▶ [WORK INSTRUCTION]: Set down, exactly and in full, the line holding "lead(II) oxide [P63mc, hexagonal], 2D" and all the lines after it until the listing ends, and nothing else.

▶ [LISTED ENTRIES]:
Segment Open

the aqueous cleavage of the Ge-Ge bond of Ge(SiH3)2(OH)-GeH3 (a cluster model of SiGe) by OH⁻, 3 further explicit waters, etchant at 1 mol/L, associative path
functional: ωB97M-V/SMD//B3LYP-D4
remark: this method missed its lab check
electronic energy of the reactant complex relative to the isolated reactants: -54.4 kJ/mol
electronic energy of the first transition state (Ge–O bond formation with hydrogen transfer) with respect to the isolated reactants: -28.3 kJ/mol
electronic energy ΔE of the first intermediate (an adduct) with the separated reactants as zero: -38.9 kJ/mol
electronic energy change from the separated reactants to the second transition state, in which the Ge–Ge bond is cleaved: 26.8 kJ/mol
E$_{elec}$ rel. to isolated reactants (2nd intermediate, bond broken, new group on centre): -11.3 kJ/mol
electronic energy of the third saddle point (H transfer) relative to the separated-reactant limit: 33.7 kJ/mol

the aqueous cleavage of the Si-Ge bond of Si(GeH3)(OH)2-GeH3 (a cluster model of SiGe) by OH⁻, 3 further explicit waters, etchant at 1 mol/L, associative path
functional: ωB97M-V/SMD//B3LYP-D4
remark: this method missed its lab check
electronic energy of the reactant complex relative to the isolated reactants: -89.9 kJ/mol
electronic energy of the first transition state (Si-O bond formation) relative to the separated reactants: -40.0 kJ/mol
electronic energy ΔE of the first intermediate (an adduct) with the separated reactants as zero: -81.7 kJ/mol
ΔE$_{elec}$ of the Si–Ge bond-breaking transition state TS2 vs. separated reactants: -79.2 kJ/mol
E$_{elec}$ rel. to isolated reactants (2nd intermediate, bond broken, new group on centre): -113.3 kJ/mol
electronic energy of the third saddle point (H transfer) relative to the separated-reactant limit: -87.3 kJ/mol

compound  symmetry  case  method  cell length a [Å]  b-axis length [Å]  c-axis lattice parameter [Å]  average distance from the dopant site to its 7 nearest neighbors [Å]  relative variation of the volume per atom [%]
MoCr3B4  Amm2, #38  tungsten on the chromium site (W(Cr)) (site 2 of 2), x_W = 16.7%  GGA-PBEsol  5.942  3.001  8.064  2.277  3.249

Hf1 Mg1 Ni1 Zn1 [F-43m, cubic], (110) face, 11.1-Å-thick slab | DFT-LDA | density of states within about 0.2 eV of the Fermi level: 0.625 states/eV per atom
Mo1 Se1 Te3 Ti1 [P-1, triclinic] | HSE06 hybrid DFT | density of states within about 0.4 eV of the Fermi level: 0.374 states/eV per atom
L12-ordered CrPt3, gallium incorporated on the platinum sublattice, 1 of 24 replaced | DFT (PBEsol) (remark: doubtful) | substitution energy: -0.86 eV
O6 Ta2 V1 [C2/m, monoclinic] | HSE06 hybrid DFT | calculated band gap: 2.48 eV
Li8O2Br3Cl [Amm2] | vdW-DF3-opt2 | calculated band gap: 4.65 eV
Ge2 N8 Si3 Sn1 [Imm2, orthorhombic], oxygen incorporated on the nitrogen sublattice (next to 2 Ge and 2 Si), 1 of 16 replaced | r2SCAN meta-GGA | substitution energy: -0.47 eV
ScZrRuGa [P4mm] | BEEF-vdW | density of states within about 0.4 eV of the Fermi level: 0.447 states/eV per atom
F6 Li2 Nb1 [P-31m, trigonal], (10-10) face, 17.1-Å-thick slab | r2SCAN meta-GGA | surface energy: 0.36 J/m2
Ag4 Pd5 Zn1 [P4/mmm, tetragonal] | PET-OMAD-S (machine-learned potential) | elastic constant C44: 77.22 GPa | Poisson's ratio (Hill average): 0.378 | longitudinal speed of sound in a polycrystal: 4.185 km/s | transverse speed of sound in a polycrystal: 1.855 km/s | elastic Debye temperature: 251.7 K
Fe1 Hf3 Mn2 [P4/mmm, tetragonal] | WC (remark: doubtful: it includes the strain energy of another functional's geometry) | formation energy: -0.20 eV/atom
K1 O5 Ru1 Sr2 [Immm, orthorhombic], (010) face, 6.1-Å-thick slab | HSE06 hybrid DFT (remark: not the ground state) | electron affinity: 3.09 eV
Hf1 Si4 Zr1 [P-1, triclinic] | DFT (PBEsol) | volume: 16.1 Å³/atom
γ-TiAl [P4/mmm], As substituting for Al, 6.25% As | PBEsol+DMFT | largest lasting moment of a d shell in the paramagnet: 0.272 μB | largest instantaneous moment of a d shell: 1.656 μB
lead(II) oxide [P63mc, hexagonal], 2D sheet, 4 ML | HSE06 hybrid DFT (remark: doubtful) | electron affinity: 2.13 eV
Cl6 K2 Sc1 Tl1 [R3, rhombohedral], rubidium incorporated on the potassium sublattice (site 1 of 2), 1 of 8 replaced | HSE06 hybrid DFT (remark: doubtful: it includes the strain energy of another functional's geometry) | substitution energy: 0.01 eV
Mn3 Ru3 V2 [R3m, rhombohedral], neutral vacant manganese site (next to 1 Mn, 7 Ru and 6 V), 32-atom cell, chemical potentials of the pure elements | r2SCAN meta-GGA (remark: doubtful) | formation energy: 1.71 eV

Segment Closed

▶ [EXPECTED ANSWER]:
lead(II) oxide [P63mc, hexagonal], 2D sheet, 4 ML | HSE06 hybrid DFT (remark: doubtful) | electron affinity: 2.13 eV
Cl6 K2 Sc1 Tl1 [R3, rhombohedral], rubidium incorporated on the potassium sublattice (site 1 of 2), 1 of 8 replaced | HSE06 hybrid DFT (remark: doubtful: it includes the strain energy of another functional's geometry) | substitution energy: 0.01 eV
Mn3 Ru3 V2 [R3m, rhombohedral], neutral vacant manganese site (next to 1 Mn, 7 Ru and 6 V), 32-atom cell, chemical potentials of the pure elements | r2SCAN meta-GGA (remark: doubtful) | formation energy: 1.71 eV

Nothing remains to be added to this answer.